Every line from the one that includes "O -0.019 -6.926 2.753" to the end of the entries should be written out exactly, with the first and last included.

Available records:
**********
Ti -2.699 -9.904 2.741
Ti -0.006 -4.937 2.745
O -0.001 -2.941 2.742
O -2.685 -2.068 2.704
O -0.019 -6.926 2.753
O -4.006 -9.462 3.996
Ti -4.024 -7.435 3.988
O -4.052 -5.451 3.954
**********
Answer box:
O -0.019 -6.926 2.753
O -4.006 -9.462 3.996
Ti -4.024 -7.435 3.988
O -4.052 -5.451 3.954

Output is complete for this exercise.